Task to carry out
Copy out each line of the data that includes the string "relative".

Data records

Calculated properties

* Zn2Cu2Sr3As4 (P-3m1): PET-MAD-S 1.6 (machine-learned potential) mean atomic volume 22.4 Å³ per atom
* ScIn2AlGaN5 (Cm): DFT-PBEsol (remark: doubtful) orientationally averaged effective hole mass (harmonic average) 0.603 m₀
First-principles data

Crystal, Space group, System, Theory, Remark, Result
Mg2ZnO3, I4/mmm, +1.6% uniaxial strain along [001], r2SCAN, -, "energy relative to the unstrained cell 1.596 meV/atom; uniaxial stress, positive in tension 3.430 GPa"
TaV₃P₂ (tantalum vanadium phosphide), I4mm, -, HSE06, without LO-TO splitting, top optical phonon 459 cm⁻¹
Hf2NSe, R3m, -, MACE-MPA-0 (machine-learned potential), -, bulk modulus 168 GPa
TiSnPtTe₆ (titanium tin platinum telluride), P3m1, -, r2SCAN+D3(BJ), -, energy of formation -0.4 eV per atom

[r2SCAN] TaMoN2 in P-6m2, neutral N-site vacancy, N-rich growth conditions: energy of formation = -0.05 eV
[r2SCAN+rVV10] Hf2Tl3BBi2 in P-3m1: ΔEf = -0.28 eV/atom
[r2SCAN+rVV10] Bi8InSe12 in P-3m1: area-weighted mean surface energy from the Wulff construction = 0.31 J m⁻², fraction of the Wulff shape covered by the predominant {hkl} family = 44 %, flatness of the crystal's equilibrium form = 2.27, elongation of the equilibrium crystal shape = 1, ECS sphericity = 0.85, nanoparticle formation energy (size 5 nm) = -0.315 eV/atom
[r2SCAN+U] RbMo5O8 in C2/m: average volume per atom = 13.7 A^3/atom
[r2SCAN] AlPaO4 in I41/amd: average volume per atom = 12.8 A^3/atom
[r2SCAN] Ruddlesden-Popper Ca3Ti2O7: volumetric mass density = 3.81 g/cm^3, energy relative to competing phases = 11 meV/atom, atomisation energy per atom = 6.36 eV/atom [experiment: density = 3.75 g/cm³ (annealed at 1200 C)]
[r2SCAN] Ba2BiInO6 in Fm-3m: bulk modulus B = 132 GPa
[HSE06] YMn4Al7Te16 in P-4: average volume per atom = 32.9 A^3/atom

Response for this exercise
Mg2ZnO3, I4/mmm, +1.6% uniaxial strain along [001], r2SCAN, -, "energy relative to the unstrained cell 1.596 meV/atom; uniaxial stress, positive in tension 3.430 GPa"
[r2SCAN] Ruddlesden-Popper Ca3Ti2O7: volumetric mass density = 3.81 g/cm^3, energy relative to competing phases = 11 meV/atom, atomisation energy per atom = 6.36 eV/atom [experiment: density = 3.75 g/cm³ (annealed at 1200 C)]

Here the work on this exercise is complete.